The data beneath this task is to be duplicated exactly, in its entirety.

## Data supplied

★ ★ ★

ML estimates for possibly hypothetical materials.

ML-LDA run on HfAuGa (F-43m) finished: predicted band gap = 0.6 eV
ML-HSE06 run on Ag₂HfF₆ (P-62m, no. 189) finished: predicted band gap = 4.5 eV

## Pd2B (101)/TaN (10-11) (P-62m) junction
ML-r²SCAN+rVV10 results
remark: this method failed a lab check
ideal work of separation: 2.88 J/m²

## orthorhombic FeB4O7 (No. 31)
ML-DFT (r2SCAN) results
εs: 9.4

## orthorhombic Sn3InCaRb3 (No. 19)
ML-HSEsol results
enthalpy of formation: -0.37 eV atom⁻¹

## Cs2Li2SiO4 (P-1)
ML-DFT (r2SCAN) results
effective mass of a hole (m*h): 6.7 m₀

★ ★ ★

## Result for this task
ML estimates for possibly hypothetical materials.

ML-LDA run on HfAuGa (F-43m) finished: predicted band gap = 0.6 eV
ML-HSE06 run on Ag₂HfF₆ (P-62m, no. 189) finished: predicted band gap = 4.5 eV

## Pd2B (101)/TaN (10-11) (P-62m) junction
ML-r²SCAN+rVV10 results
remark: this method failed a lab check
ideal work of separation: 2.88 J/m²

## orthorhombic FeB4O7 (No. 31)
ML-DFT (r2SCAN) results
εs: 9.4

## orthorhombic Sn3InCaRb3 (No. 19)
ML-HSEsol results
enthalpy of formation: -0.37 eV atom⁻¹

## Cs2Li2SiO4 (P-1)
ML-DFT (r2SCAN) results
effective mass of a hole (m*h): 6.7 m₀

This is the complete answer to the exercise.